From the first line of the records below through the line containing "[ML-r²SCAN] TiCuGe (F-43m)", copy everything exactly and nothing more.

# [Input for this task]
- - -
Output of a DFT surrogate for known or invented materials.

[ML-HSEsol] dicalcium silicide (Ca2Si) (Pnma) (remark: without LO-TO splitting): top zone-centre optical mode = 284 cm-1
[ML-r²SCAN] strontium hydride fluoride (SrHF) (P4/nmm) (remark: without LO-TO splitting): top zone-centre optical mode = 904 cm-1
[ML-r²SCAN] Co2HfSb (P63/mmc) (remark: without LO-TO splitting): top zone-centre optical mode = 249 cm-1
[ML-r²SCANh] ZnHfMoO6 (C2) (remark: without LO-TO splitting): top zone-centre optical mode = 855 cm-1
[ML-r²SCAN] MgMnS2 (R3m) (remark: without LO-TO splitting): top zone-centre optical mode = 342 cm-1
[ML-r²SCAN] TiCuGe (F-43m) (remark: without LO-TO splitting): top zone-centre optical mode = 248 cm-1
[ML-PBEsol+U] Sr2Cu3O4Cl2 (I4/mmm) (remark: without LO-TO splitting): top zone-centre optical mode = 588 cm-1
[ML-r²SCAN+U] ScIn2MoAuO7 (P-1) (remark: without LO-TO splitting): top zone-centre optical mode = 783 cm-1
[ML-r²SCAN] KAg3Pd4F12 (Pnma) (remark: without LO-TO splitting): top zone-centre optical mode = 513 cm-1
[ML-HSE] InPaO4 (C2/c) (remark: without LO-TO splitting): top zone-centre optical mode = 712 cm-1
[ML-r²SCAN+U] Ba4NdW3O12 (R-3m) (remark: without LO-TO splitting): top zone-centre optical mode = 817 cm-1
[ML-r²SCAN] NdInO3 (Pnma) (remark: without LO-TO splitting): top zone-centre optical mode = 626 cm-1
[ML-r²SCAN] La8CuRuPtRh (P4mm) (remark: without LO-TO splitting): top zone-centre optical mode = 137 cm-1
[ML-r²SCAN+rVV10] Ba8Sc4S9 (P1) (remark: without LO-TO splitting): top zone-centre optical mode = 333 cm-1
[ML-r²SCAN] ScAlCS (Pna21) (remark: without LO-TO splitting): top zone-centre optical mode = 715 cm-1
[ML-r²SCAN] Al8SbP7 (P-4m2) (remark: without LO-TO splitting): top zone-centre optical mode = 464 cm-1
[ML-r²SCAN] K2Np2O7 (C2/c) (remark: without LO-TO splitting): top zone-centre optical mode = 801 cm-1
[ML-r²SCAN+rVV10] CaZnTe2 (Pmn21) (remark: without LO-TO splitting): top zone-centre optical mode = 224 cm-1
[ML-r²SCAN+U+rVV10] LaRh2O6 (P-31m) (remark: without LO-TO splitting): top zone-centre optical mode = 651 cm-1
[ML-r²SCAN] Np(P2S6)2 (I41/a) (remark: without LO-TO splitting): top zone-centre optical mode = 639 cm-1
[ML-r²SCAN] Hf4Fe5N6 (C2) (remark: without LO-TO splitting): top zone-centre optical mode = 683 cm-1
[ML-r²SCAN] Na5EuTaP4 (Cc) (remark: without LO-TO splitting): top zone-centre optical mode = 422 cm-1
[ML-r²SCAN] Bi2AsSe (R-3m) (remark: without LO-TO splitting): top zone-centre optical mode = 158 cm-1
[ML-r²SCAN] Sr3CuTa2O9 (C2/m) (remark: without LO-TO splitting): top zone-centre optical mode = 867 cm-1
[ML-r²SCAN] La2YSc3Se (P1) (remark: without LO-TO splitting): top zone-centre optical mode = 213 cm-1
[ML-HSE] K5AlO4 (P21/c) (remark: without LO-TO splitting): top zone-centre optical mode = 731 cm-1
[ML-r²SCAN] Ba3SiSe5 (I4/mcm) (remark: without LO-TO splitting): top zone-centre optical mode = 455 cm-1
[ML-r²SCAN] BaYErO4 (Fmmm) (remark: without LO-TO splitting): top zone-centre optical mode = 633 cm-1
[ML-r²SCAN+rVV10] K4CuAgAs2 (C2/m) (remark: without LO-TO splitting): top zone-centre optical mode = 268 cm-1
[ML-r²SCAN] yttrium phosphate (YPO4) (I41/amd) (remark: without LO-TO splitting): top zone-centre optical mode = 1065 cm-1
[ML-r²SCAN] Ca2TiSiN4 (I-4) (remark: without LO-TO splitting): top zone-centre optical mode = 890 cm-1
[ML-r²SCANh] SrNiUSe3 (Cmcm) (remark: without LO-TO splitting): top zone-centre optical mode = 221 cm-1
According to ML-r2SCAN with HSE06 band edges, TiIr deposited on β-Ga$_2$O$_3$($\bar{2}$01) (remark: this method failed a lab check) has an electron barrier of -0.13 eV. According to an ML model of a dielectric-dependent hybrid + SOC, the interface of β-Ga$_2$O$_3$ with β-AlIn$_{0.25}$Ga$_{0.75}$O$_3$ on a (001) β-Al$_{0.5}$Ga$_{1.5}$O$_3$ substrate (remark: this method failed a lab check) has a hole barrier from the first layer into the second of 0.11 eV. According to ML-DFT (r2SCAN), Cu$_3$Mn$_3$Ru$_2$Y$_6$ [P$\bar{6}$, hexagonal] has a plasma frequency of 1.75 eV. At the ML-r2SCAN+rVV10 level, CsRbAgP [P21/m] shows a hole mass of 2.67 m_e. At the ML-HSE06 + SOC level, In0.125Al0.8125Ga0.0625As0.0625P0.9375/GaAs0.0625Sb0.9375 on GaAs(001) (remark: this method failed a lab check) shows an electron barrier from the first layer into the second of 0.31 eV. According to ML-r2SCAN+rVV10 with HSE06 band edges, P-3m1 SrMg2Bi2(10-11) on Fd-3m Si(100), fit 3 has a valence offset (film less substrate) of 0.44 eV. According to ML-r2SCAN with HSE06 band edges, a tungsten self-interstitial ($\mathrm{W_{i}}$) in NaO$_8$W$_2$Y [I$\bar{4}$, tetragonal] (remark: further charges may be stable) has a transition level above valence band (0/-1) of 4.65 eV. At the ML-r2SCAN with HSE06 band edges level, SnP3 on SiGe(110) (remark: this method failed a lab check) shows an electron barrier of 0.50 eV. At the ML-r2SCAN with HSE06 band edges level, N on O's site in BaGeTeO6 [P-6c2] (remark: further charges may be stable) shows a transition level above valence band (+1/0) of 1.34 eV. At the ML-DFT (r2SCAN) level, B$_{15}$K$_7$Lu$_2$O$_{30}$Sr [R32, rhombohedral] shows a mean electron effective mass of 0.62 electron masses. According to ML-DFT (r2SCAN), KPrCd2S4 [P-3m1] has a hole mass of 1.27 m_e. At the ML-r2SCAN with HSE06's shift level, amorphous Ni56Bi24B20 oxide (remark: a learned potential made the glass; this method failed a lab check) shows a predicted Tauc gap of 3.62 eV. At the ML-r2SCAN+rVV10 with HSE06 band edges level, a film of columbite CaNb$_2$O$_6$(010) on Ruddlesden-Popper Ba$_2$ZrS$_4$(001), coincidence cell 2 shows a valence offset (film less substrate) of -2.22 eV. According to ML-r2SCAN+U, Cu$_2$MnO$_8$V$_2$ [P1, triclinic] has a hole mass of 7.5 m_e. At the ML-r2SCAN+rVV10 level, GaNH$_3$F$_3$ (2L) (remark: this method failed a lab check) shows a work of separation of 0.538 J/m². At the ML-DFT (r2SCAN) level, F$_6$NaTcTl [P$\bar{3}$1c, trigonal] shows a hole mass of 13.5 m_e. According to ML-r2SCAN with HSE06 band edges, an oxygen vacancy (VO) in B$_2$Ga$_2$O$_7$Sr [Cmcm, orthorhombic] (at the allowed chemical potentials that minimize its formation energy) (remark: further charges may be stable) has a formation energy with Fermi level in mid gap of 1.29 eV. According to ML-DFT (r2SCAN), O$_7$Sb$_2$Si$_2$ [P$\bar{1}$, triclinic] has a static dielectric constant of 9.2. According to ML-DFT (r2SCAN), a B$_6$GaSc$_2$(0001) slab [P6/mmm, hexagonal] has a work function of 4.64 eV. According to ML-DFT (r2SCAN), B$_3$Y$_2$ [Cmcm, orthorhombic] has a predicted band gap of 0.00 eV. At the ML-DFT (r2SCAN) level, a film of AlW on a-SiO$_2$ (remark: a learned potential made the glass) shows a unrelaxed work of separation of 0.78 J/m². At the ML-DFT (r2SCAN) level, Mn$_2$S$_8$Zr$_3$ [C2/m, monoclinic] shows a hole mass of 1.64 m_e. According to ML-hybrid DFT (HSE06), Sb vacancy in K3Sb [P63/mmc] (remark: further charges may be stable) has a transition level above valence band (+1/0) of 0.99 eV. According to ML-r2SCAN, quasi-harmonic to first order, O$_7$Sc$_2$Sn$_2$ [C2/c, monoclinic] has a mean linear thermal expansion at 300 K by r2SCAN of 2.6 10⁻⁶/K.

Output of a DFT surrogate

crystal	space group	method	logarithmic derivative of the magnetic moment with respect to volume
tetragonal Ti4Cr6Ag10B6Ir5C4	P-4m2, no. 115	ML-r2SCAN	1.42
Zn2LiRuP2	Ibam	ML-r2SCAN	2.77
Ra2MnSe2F2	P-4m2	ML-r2SCAN+rVV10	0.13
monoclinic Cs10Pa2CrPS14	C2, no. 5	ML-r2SCAN	0.07
monoclinic LiCrF4	P21/c, no. 14	ML-r2SCAN+U	0.05
C8H9NiNO6	P-1	ML-r2SCAN+rVV10	-0.03
KMg2Ni2O4	P21/c	ML-r2SCAN+U	0.24
monoclinic CuCaAu2Ga2O8	Pm, no. 6	ML-r2SCAN	0.08
rhombohedral Sc2Nb3Fe2Ge9Ru12	R3m, no. 160	ML-r2SCAN	0.89
YCo5P2	Immm	ML-r2SCAN	4.83
orthorhombic YMoO4	Cmcm, no. 63	ML-r2SCAN+U	0.17
rhombohedral Cu3Cr4Se8	R3m, no. 160	ML-r2SCAN	0.57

Estimates, from a fitted model

# ML-estimated lattice thermal conductivity [W/mK]; ML-estimated formation enthalpy [eV/at.]; ML-estimated incompressibility [GPa]; ML-estimated volume per atom V₀ [Å³]
Ni-Pb-Ru compound NiPbRu2 (space group No. 225) = 4.68, 0.19, 187, 14.80
Eu-Ru-Bi compound EuRu2Bi2 = 2.42, -0.27, 59, 23.1
BeSb2Sn = 9.8, -0.01, 55, 27.3
YbNi4Sb2 = 3.06, -0.52, 130, 15.65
- - -
# [Task output]
Output of a DFT surrogate for known or invented materials.

[ML-HSEsol] dicalcium silicide (Ca2Si) (Pnma) (remark: without LO-TO splitting): top zone-centre optical mode = 284 cm-1
[ML-r²SCAN] strontium hydride fluoride (SrHF) (P4/nmm) (remark: without LO-TO splitting): top zone-centre optical mode = 904 cm-1
[ML-r²SCAN] Co2HfSb (P63/mmc) (remark: without LO-TO splitting): top zone-centre optical mode = 249 cm-1
[ML-r²SCANh] ZnHfMoO6 (C2) (remark: without LO-TO splitting): top zone-centre optical mode = 855 cm-1
[ML-r²SCAN] MgMnS2 (R3m) (remark: without LO-TO splitting): top zone-centre optical mode = 342 cm-1
[ML-r²SCAN] TiCuGe (F-43m) (remark: without LO-TO splitting): top zone-centre optical mode = 248 cm-1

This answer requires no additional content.